** Task brief **
Take every line containing "stable" from the material and copy it.

** Input data **
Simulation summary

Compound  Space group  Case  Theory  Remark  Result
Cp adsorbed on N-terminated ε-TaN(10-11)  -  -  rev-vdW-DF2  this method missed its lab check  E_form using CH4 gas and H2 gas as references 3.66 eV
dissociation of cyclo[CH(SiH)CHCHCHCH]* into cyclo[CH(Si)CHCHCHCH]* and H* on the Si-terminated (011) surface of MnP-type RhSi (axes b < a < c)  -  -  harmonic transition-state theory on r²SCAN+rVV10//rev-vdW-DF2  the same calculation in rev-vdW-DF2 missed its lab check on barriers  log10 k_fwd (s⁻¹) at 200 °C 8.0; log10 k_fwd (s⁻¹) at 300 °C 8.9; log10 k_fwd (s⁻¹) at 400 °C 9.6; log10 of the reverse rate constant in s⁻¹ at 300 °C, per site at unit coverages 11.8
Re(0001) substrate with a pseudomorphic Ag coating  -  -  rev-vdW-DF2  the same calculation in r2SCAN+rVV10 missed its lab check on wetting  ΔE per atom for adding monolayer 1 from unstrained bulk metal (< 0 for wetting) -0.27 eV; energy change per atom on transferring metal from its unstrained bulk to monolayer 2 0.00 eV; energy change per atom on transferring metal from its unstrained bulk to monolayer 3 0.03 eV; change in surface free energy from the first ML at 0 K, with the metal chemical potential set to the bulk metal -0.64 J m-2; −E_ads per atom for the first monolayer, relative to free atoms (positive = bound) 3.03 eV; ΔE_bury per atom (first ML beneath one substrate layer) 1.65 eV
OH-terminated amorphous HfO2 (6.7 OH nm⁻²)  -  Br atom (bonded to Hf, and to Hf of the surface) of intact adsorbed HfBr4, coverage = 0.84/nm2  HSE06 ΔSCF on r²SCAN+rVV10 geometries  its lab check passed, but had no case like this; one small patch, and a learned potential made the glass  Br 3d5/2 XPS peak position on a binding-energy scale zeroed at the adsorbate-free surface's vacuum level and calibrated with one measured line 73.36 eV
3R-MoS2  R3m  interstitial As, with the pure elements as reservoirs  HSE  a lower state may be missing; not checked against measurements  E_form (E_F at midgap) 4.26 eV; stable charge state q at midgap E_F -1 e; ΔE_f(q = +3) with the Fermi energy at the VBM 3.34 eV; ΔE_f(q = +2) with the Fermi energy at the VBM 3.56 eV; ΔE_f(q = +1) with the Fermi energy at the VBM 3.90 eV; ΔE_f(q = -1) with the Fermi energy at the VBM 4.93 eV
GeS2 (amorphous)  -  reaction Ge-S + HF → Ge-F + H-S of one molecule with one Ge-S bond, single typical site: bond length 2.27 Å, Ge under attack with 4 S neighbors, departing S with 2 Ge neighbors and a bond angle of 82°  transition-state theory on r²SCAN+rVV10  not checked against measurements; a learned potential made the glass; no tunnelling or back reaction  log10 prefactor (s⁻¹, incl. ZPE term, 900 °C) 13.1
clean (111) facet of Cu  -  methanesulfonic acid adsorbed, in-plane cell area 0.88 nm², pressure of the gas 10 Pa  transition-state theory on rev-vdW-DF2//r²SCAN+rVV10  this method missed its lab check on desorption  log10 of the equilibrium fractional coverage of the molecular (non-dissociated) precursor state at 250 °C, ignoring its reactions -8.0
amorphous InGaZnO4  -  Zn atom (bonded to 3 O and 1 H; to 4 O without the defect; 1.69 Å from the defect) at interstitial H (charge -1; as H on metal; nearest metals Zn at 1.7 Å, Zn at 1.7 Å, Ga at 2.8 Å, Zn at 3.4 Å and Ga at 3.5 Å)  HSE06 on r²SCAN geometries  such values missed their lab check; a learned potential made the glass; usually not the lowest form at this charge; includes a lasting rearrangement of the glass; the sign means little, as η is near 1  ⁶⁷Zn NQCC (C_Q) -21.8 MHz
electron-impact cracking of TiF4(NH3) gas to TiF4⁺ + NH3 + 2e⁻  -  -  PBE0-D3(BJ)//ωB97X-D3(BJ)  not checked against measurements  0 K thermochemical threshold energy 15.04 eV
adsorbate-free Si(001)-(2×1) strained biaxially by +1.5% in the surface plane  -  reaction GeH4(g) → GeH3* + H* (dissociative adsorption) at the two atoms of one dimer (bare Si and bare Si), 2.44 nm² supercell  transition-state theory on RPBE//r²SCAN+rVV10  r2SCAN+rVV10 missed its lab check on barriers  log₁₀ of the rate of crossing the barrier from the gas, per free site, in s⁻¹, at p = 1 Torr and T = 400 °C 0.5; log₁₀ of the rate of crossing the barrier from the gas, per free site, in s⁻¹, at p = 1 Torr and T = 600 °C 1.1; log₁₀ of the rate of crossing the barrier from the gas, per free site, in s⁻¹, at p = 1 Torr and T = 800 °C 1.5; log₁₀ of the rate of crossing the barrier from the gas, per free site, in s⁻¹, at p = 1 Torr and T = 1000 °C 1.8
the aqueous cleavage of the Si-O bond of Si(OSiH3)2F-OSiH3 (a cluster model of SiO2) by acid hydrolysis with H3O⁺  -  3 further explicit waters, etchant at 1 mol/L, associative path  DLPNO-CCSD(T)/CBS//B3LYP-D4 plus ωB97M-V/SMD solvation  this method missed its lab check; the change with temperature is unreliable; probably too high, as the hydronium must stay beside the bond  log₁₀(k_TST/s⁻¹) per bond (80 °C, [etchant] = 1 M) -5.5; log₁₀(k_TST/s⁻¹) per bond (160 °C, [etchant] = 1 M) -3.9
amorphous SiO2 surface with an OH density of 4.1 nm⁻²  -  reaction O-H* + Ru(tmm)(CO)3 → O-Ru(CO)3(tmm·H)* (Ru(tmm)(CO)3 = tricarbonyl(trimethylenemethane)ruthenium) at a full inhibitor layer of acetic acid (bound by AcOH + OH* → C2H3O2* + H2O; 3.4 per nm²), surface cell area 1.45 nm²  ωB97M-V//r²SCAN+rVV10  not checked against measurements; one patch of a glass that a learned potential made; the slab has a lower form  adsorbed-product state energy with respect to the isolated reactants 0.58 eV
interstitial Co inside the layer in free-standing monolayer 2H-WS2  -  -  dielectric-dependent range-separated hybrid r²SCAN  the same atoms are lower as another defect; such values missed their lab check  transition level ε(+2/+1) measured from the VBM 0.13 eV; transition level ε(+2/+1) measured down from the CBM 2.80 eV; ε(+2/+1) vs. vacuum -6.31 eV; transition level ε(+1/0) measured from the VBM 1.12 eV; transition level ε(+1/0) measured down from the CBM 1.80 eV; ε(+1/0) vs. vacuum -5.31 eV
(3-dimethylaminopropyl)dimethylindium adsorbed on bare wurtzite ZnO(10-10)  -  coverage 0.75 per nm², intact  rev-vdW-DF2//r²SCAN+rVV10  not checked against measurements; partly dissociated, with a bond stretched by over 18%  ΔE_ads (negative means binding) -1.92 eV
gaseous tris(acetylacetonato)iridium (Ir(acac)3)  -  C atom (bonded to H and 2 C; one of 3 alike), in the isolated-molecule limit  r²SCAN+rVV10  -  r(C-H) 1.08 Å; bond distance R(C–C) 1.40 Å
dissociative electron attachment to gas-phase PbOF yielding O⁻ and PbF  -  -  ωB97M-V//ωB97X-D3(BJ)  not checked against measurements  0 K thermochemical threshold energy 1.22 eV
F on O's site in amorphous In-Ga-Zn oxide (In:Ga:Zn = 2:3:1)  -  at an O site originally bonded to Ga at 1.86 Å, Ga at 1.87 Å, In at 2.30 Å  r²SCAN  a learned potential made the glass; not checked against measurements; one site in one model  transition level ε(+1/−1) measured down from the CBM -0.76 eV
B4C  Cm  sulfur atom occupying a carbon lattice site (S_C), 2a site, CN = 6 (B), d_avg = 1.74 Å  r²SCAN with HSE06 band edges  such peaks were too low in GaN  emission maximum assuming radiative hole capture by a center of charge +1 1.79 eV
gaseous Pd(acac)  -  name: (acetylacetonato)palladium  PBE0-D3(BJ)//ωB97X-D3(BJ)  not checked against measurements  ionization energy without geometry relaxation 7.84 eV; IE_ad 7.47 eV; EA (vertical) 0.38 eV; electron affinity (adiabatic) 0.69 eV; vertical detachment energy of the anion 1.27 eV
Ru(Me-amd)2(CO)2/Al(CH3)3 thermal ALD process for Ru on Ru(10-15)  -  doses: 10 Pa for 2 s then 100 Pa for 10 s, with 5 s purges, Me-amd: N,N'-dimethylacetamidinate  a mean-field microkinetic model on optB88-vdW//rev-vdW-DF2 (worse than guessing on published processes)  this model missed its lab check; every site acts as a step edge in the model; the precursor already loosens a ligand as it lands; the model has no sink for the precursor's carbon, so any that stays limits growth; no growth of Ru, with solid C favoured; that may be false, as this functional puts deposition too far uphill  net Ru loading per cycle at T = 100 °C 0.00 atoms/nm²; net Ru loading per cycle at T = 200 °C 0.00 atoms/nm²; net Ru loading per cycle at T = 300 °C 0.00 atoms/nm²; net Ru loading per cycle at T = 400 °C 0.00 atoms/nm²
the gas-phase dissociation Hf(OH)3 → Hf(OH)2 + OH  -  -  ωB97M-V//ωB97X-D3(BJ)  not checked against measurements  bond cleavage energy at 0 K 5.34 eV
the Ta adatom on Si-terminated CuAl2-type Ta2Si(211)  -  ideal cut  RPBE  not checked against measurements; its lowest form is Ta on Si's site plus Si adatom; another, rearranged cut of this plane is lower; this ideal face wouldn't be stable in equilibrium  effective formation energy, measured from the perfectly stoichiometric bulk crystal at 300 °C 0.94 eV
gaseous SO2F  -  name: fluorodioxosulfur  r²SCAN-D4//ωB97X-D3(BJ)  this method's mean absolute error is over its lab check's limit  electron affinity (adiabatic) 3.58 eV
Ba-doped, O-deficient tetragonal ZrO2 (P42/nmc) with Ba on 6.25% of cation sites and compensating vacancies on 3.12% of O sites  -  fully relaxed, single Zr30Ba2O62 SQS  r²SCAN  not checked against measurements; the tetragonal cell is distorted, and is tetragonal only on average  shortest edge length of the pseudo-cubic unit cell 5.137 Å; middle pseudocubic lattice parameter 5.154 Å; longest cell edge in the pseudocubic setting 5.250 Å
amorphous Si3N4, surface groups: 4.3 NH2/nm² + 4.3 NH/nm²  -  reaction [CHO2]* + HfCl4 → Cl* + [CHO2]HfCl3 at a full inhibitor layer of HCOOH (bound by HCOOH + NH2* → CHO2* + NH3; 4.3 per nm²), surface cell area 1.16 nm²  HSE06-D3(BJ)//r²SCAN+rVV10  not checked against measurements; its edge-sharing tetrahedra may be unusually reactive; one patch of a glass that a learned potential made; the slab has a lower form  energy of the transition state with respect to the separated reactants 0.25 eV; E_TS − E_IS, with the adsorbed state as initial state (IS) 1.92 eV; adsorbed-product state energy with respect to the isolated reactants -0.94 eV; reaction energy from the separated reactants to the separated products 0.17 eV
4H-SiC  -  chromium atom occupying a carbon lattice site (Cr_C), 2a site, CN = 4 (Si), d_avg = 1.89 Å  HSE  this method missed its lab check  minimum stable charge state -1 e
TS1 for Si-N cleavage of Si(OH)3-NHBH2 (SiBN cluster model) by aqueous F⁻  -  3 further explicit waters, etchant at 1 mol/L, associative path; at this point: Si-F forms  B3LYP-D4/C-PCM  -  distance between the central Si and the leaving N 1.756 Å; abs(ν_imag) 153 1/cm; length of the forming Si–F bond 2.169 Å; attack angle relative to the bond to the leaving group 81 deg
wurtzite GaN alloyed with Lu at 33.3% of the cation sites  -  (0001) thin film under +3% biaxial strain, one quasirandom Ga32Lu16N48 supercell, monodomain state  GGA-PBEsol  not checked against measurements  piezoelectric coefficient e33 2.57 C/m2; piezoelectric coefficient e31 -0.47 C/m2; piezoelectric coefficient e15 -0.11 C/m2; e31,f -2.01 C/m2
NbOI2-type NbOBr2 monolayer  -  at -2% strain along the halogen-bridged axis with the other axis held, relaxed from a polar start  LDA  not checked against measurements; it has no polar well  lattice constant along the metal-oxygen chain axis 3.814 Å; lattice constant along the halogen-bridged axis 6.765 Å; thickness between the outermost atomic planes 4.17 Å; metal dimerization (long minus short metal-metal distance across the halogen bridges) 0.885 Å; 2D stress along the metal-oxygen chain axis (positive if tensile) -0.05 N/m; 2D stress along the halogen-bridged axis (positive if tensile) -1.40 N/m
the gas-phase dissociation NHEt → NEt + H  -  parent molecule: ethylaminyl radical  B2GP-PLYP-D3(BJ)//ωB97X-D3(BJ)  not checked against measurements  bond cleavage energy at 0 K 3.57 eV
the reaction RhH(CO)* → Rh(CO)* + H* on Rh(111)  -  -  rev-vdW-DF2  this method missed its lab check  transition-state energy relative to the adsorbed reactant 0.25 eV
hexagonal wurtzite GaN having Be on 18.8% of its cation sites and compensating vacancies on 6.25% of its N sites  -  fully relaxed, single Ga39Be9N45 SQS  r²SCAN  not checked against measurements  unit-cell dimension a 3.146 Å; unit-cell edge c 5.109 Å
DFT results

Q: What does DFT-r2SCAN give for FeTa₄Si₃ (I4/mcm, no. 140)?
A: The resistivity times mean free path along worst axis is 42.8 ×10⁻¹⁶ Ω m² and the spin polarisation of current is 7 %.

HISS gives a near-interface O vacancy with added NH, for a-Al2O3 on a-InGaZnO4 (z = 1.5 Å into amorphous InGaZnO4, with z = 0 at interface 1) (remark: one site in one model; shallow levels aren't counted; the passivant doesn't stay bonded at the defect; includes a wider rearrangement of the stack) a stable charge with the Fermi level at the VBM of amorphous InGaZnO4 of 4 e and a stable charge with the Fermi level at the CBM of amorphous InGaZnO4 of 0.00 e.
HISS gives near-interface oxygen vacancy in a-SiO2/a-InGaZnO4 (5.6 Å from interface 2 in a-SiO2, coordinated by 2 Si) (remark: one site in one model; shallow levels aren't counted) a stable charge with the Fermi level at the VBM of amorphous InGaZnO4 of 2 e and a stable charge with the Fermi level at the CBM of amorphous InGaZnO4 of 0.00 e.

** The answer **
3R-MoS2  R3m  interstitial As, with the pure elements as reservoirs  HSE  a lower state may be missing; not checked against measurements  E_form (E_F at midgap) 4.26 eV; stable charge state q at midgap E_F -1 e; ΔE_f(q = +3) with the Fermi energy at the VBM 3.34 eV; ΔE_f(q = +2) with the Fermi energy at the VBM 3.56 eV; ΔE_f(q = +1) with the Fermi energy at the VBM 3.90 eV; ΔE_f(q = -1) with the Fermi energy at the VBM 4.93 eV
the Ta adatom on Si-terminated CuAl2-type Ta2Si(211)  -  ideal cut  RPBE  not checked against measurements; its lowest form is Ta on Si's site plus Si adatom; another, rearranged cut of this plane is lower; this ideal face wouldn't be stable in equilibrium  effective formation energy, measured from the perfectly stoichiometric bulk crystal at 300 °C 0.94 eV
4H-SiC  -  chromium atom occupying a carbon lattice site (Cr_C), 2a site, CN = 4 (Si), d_avg = 1.89 Å  HSE  this method missed its lab check  minimum stable charge state -1 e
HISS gives a near-interface O vacancy with added NH, for a-Al2O3 on a-InGaZnO4 (z = 1.5 Å into amorphous InGaZnO4, with z = 0 at interface 1) (remark: one site in one model; shallow levels aren't counted; the passivant doesn't stay bonded at the defect; includes a wider rearrangement of the stack) a stable charge with the Fermi level at the VBM of amorphous InGaZnO4 of 4 e and a stable charge with the Fermi level at the CBM of amorphous InGaZnO4 of 0.00 e.
HISS gives near-interface oxygen vacancy in a-SiO2/a-InGaZnO4 (5.6 Å from interface 2 in a-SiO2, coordinated by 2 Si) (remark: one site in one model; shallow levels aren't counted) a stable charge with the Fermi level at the VBM of amorphous InGaZnO4 of 2 e and a stable charge with the Fermi level at the CBM of amorphous InGaZnO4 of 0.00 e.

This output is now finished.